**TASK TO COMPLETE**. Copy exactly the lines of the data below that run from the line holding "Ba -7.927 4.574 37.552" through the line holding "Si -7.579 1.646 39.861", both ends included.
━━ INFORMATION ━━
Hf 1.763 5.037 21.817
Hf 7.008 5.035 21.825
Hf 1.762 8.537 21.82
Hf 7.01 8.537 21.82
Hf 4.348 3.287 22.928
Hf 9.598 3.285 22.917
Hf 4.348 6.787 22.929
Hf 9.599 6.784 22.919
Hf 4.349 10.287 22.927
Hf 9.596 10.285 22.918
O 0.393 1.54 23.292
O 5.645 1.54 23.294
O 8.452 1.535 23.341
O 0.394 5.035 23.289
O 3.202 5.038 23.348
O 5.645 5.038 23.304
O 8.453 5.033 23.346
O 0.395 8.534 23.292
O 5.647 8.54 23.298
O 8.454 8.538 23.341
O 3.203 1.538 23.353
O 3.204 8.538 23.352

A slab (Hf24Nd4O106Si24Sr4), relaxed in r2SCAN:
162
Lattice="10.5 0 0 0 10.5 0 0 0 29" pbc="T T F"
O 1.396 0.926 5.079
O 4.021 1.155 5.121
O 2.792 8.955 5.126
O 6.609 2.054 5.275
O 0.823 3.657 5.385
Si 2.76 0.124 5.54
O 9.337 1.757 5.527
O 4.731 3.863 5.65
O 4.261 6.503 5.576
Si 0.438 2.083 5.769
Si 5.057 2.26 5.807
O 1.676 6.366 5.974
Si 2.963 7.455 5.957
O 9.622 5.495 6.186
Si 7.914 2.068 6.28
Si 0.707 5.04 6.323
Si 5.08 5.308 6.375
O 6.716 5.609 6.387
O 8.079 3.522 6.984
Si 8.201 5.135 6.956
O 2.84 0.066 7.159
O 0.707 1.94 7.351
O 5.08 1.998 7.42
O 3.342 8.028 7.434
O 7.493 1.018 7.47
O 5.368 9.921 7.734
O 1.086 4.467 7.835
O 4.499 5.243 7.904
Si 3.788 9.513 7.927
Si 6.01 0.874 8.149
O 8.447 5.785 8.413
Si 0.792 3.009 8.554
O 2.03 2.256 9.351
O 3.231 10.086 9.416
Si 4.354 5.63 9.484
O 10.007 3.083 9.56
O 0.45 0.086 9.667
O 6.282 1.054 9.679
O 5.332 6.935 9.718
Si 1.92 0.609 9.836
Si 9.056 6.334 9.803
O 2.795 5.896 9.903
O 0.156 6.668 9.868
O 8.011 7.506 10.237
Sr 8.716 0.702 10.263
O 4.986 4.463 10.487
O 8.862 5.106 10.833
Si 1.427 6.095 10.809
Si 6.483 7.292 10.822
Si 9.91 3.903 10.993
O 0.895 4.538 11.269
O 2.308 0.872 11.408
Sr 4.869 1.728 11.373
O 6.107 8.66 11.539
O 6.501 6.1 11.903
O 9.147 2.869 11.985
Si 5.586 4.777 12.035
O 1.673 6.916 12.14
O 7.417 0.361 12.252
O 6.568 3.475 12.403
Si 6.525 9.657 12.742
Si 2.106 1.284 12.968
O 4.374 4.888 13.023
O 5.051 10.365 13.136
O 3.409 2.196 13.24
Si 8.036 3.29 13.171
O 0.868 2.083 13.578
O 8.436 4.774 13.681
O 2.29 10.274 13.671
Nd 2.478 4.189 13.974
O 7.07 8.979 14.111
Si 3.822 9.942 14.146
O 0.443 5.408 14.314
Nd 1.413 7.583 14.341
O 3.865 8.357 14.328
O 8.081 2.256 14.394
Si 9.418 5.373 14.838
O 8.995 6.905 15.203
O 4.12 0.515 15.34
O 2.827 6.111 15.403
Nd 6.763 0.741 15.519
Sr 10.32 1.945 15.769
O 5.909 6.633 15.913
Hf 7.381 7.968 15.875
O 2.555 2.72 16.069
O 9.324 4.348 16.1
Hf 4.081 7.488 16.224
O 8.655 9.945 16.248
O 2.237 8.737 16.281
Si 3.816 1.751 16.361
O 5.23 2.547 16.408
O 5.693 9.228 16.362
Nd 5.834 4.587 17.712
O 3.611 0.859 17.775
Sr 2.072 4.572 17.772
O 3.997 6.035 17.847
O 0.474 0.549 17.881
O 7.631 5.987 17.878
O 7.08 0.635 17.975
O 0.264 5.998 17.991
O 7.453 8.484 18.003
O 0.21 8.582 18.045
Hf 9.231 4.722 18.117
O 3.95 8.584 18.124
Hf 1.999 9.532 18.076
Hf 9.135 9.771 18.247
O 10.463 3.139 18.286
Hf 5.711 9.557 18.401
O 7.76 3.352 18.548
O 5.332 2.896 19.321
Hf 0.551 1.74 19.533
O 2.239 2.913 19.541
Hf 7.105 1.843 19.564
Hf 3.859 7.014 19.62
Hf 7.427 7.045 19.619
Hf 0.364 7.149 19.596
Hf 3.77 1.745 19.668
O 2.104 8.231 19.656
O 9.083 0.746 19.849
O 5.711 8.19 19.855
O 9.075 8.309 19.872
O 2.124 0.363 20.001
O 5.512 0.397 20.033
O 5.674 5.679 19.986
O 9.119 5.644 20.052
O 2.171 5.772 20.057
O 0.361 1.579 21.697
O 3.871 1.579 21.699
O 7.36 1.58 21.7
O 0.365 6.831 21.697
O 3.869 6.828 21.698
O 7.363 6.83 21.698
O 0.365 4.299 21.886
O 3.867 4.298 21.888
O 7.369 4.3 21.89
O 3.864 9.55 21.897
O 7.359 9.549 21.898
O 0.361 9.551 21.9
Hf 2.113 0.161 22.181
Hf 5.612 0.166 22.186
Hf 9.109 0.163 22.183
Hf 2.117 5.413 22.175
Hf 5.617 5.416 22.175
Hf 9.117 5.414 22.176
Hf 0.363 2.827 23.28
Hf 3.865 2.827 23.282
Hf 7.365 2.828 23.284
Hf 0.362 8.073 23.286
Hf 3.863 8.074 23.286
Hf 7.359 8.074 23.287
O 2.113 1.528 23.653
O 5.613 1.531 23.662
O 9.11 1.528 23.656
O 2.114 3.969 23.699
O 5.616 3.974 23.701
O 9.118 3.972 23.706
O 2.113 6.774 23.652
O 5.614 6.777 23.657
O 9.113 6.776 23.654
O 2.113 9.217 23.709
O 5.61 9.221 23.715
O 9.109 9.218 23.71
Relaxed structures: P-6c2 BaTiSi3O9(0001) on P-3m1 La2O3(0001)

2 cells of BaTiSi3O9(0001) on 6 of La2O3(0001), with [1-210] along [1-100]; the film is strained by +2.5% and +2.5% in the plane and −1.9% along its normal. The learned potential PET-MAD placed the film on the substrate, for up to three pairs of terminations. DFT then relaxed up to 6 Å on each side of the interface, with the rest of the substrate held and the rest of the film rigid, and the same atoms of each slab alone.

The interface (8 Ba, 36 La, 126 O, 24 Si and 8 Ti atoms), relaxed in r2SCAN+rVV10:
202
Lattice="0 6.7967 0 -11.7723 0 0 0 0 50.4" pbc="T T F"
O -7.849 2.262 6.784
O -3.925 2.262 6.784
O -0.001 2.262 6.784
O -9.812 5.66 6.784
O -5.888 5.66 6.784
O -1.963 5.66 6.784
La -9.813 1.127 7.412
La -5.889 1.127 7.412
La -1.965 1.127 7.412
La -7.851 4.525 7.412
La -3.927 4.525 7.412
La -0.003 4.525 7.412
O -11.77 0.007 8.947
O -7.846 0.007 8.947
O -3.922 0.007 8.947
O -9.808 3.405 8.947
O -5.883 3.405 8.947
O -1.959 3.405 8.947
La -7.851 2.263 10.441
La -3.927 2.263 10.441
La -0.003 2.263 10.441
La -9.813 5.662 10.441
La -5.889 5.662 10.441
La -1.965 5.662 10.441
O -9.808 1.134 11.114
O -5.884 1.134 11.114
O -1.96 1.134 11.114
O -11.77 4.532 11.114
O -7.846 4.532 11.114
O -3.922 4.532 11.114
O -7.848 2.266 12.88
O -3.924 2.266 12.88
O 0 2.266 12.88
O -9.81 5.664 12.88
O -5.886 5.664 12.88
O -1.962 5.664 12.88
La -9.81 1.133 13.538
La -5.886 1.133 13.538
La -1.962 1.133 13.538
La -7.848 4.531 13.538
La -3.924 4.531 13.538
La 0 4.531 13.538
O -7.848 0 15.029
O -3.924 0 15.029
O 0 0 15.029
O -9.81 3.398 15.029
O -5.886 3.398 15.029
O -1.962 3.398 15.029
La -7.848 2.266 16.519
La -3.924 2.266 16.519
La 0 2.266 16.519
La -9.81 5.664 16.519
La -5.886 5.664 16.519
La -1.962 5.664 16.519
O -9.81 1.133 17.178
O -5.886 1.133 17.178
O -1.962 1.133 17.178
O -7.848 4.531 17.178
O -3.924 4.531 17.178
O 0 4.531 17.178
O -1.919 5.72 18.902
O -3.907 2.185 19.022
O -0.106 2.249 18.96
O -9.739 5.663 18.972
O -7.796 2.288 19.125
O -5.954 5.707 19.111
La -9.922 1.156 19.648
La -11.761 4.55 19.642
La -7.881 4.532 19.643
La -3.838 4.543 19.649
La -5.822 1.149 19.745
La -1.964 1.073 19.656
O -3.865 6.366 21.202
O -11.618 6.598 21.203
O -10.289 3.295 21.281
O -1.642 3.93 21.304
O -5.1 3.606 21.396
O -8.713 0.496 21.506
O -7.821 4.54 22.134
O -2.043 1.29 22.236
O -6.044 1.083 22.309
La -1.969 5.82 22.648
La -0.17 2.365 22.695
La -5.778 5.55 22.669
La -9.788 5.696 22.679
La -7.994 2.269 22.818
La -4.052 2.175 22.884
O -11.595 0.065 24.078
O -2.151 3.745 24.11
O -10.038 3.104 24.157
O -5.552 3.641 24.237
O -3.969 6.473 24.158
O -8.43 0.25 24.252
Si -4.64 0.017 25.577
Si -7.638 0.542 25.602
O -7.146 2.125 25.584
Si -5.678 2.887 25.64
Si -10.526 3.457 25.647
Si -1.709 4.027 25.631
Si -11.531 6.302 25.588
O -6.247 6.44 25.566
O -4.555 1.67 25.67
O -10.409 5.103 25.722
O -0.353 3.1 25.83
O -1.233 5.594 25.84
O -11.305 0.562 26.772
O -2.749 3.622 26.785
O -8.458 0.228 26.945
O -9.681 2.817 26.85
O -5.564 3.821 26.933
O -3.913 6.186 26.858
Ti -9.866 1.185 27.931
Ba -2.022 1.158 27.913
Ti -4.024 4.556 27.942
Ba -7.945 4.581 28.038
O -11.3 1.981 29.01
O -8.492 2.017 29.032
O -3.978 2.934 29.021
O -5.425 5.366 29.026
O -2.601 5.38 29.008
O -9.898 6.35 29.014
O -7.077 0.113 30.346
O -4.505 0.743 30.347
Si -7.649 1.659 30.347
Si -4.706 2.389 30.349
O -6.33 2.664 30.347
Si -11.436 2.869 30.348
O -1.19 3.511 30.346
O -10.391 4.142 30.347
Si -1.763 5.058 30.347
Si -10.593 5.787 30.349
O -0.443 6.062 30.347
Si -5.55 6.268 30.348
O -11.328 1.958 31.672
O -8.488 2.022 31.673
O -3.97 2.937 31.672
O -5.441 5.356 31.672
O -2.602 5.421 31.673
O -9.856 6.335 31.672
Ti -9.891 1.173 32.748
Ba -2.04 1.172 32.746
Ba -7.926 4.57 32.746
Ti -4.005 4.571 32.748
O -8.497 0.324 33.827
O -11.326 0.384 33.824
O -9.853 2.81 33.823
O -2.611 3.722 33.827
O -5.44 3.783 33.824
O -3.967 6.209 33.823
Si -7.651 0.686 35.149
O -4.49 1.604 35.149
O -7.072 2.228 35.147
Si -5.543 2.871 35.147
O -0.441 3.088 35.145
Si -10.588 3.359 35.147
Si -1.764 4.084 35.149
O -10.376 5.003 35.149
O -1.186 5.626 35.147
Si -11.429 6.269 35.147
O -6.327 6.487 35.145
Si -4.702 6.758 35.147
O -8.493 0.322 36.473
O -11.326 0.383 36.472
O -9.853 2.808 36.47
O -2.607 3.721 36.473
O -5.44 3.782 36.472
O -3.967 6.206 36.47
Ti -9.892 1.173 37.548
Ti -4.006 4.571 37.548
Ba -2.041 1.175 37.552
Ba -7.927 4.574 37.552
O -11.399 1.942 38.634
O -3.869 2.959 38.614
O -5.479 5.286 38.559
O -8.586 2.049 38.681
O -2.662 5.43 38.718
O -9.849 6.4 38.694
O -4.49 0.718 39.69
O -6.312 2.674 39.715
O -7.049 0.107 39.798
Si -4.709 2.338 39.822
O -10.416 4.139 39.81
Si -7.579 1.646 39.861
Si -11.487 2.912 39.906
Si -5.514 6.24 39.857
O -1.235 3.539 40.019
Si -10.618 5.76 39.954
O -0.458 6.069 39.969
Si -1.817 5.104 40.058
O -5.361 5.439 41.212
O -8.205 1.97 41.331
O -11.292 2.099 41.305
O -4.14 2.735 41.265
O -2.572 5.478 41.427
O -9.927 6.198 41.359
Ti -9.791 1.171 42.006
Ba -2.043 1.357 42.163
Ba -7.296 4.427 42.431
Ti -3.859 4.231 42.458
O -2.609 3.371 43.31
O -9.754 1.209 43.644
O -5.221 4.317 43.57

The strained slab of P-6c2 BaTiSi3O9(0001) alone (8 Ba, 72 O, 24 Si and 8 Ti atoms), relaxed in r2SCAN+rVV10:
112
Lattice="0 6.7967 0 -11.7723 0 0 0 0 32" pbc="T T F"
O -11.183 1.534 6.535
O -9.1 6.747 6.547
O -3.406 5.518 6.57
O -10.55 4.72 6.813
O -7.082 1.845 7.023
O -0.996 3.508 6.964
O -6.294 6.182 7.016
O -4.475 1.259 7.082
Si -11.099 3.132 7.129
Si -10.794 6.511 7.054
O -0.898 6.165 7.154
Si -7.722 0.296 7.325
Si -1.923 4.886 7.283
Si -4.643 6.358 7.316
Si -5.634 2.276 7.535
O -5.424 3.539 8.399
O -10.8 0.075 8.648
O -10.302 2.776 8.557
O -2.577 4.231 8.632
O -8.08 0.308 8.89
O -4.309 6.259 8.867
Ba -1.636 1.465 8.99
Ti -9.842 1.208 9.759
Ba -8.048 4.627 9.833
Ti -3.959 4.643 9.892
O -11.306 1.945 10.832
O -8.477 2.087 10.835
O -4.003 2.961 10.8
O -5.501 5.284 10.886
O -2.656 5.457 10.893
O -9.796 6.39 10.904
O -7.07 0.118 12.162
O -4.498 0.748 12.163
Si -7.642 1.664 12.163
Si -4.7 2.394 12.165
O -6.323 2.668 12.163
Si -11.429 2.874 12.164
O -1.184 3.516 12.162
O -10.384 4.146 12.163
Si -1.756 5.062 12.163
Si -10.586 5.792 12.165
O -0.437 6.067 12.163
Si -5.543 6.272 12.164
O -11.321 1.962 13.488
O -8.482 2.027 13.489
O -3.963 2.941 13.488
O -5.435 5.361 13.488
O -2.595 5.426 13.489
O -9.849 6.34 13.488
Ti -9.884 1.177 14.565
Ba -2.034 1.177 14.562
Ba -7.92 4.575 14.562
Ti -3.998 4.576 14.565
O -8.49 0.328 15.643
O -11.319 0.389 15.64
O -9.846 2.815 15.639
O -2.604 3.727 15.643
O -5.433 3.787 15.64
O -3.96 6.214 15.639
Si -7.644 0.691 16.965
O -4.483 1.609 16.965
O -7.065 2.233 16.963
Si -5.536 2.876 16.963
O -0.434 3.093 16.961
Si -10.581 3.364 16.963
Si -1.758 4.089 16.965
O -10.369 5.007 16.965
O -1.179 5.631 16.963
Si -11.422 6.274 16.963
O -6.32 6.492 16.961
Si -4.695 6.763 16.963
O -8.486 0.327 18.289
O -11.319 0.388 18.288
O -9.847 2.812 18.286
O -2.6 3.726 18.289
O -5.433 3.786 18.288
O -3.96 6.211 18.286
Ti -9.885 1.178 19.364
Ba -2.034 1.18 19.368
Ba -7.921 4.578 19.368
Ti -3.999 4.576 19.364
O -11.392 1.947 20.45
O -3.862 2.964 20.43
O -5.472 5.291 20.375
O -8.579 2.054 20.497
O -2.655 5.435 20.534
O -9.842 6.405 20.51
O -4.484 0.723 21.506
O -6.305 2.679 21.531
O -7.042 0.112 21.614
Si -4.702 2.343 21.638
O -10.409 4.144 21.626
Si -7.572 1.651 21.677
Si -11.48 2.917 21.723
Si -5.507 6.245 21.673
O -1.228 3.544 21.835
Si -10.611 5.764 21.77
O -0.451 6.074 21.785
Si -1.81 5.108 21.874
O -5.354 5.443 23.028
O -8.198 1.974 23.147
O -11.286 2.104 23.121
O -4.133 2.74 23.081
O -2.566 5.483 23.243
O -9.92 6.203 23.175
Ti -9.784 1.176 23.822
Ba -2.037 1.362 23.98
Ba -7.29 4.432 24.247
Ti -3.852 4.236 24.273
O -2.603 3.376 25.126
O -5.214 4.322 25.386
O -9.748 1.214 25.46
━━━
**EXPECTED ANSWER**.
Ba -7.927 4.574 37.552
O -11.399 1.942 38.634
O -3.869 2.959 38.614
O -5.479 5.286 38.559
O -8.586 2.049 38.681
O -2.662 5.43 38.718
O -9.849 6.4 38.694
O -4.49 0.718 39.69
O -6.312 2.674 39.715
O -7.049 0.107 39.798
Si -4.709 2.338 39.822
O -10.416 4.139 39.81
Si -7.579 1.646 39.861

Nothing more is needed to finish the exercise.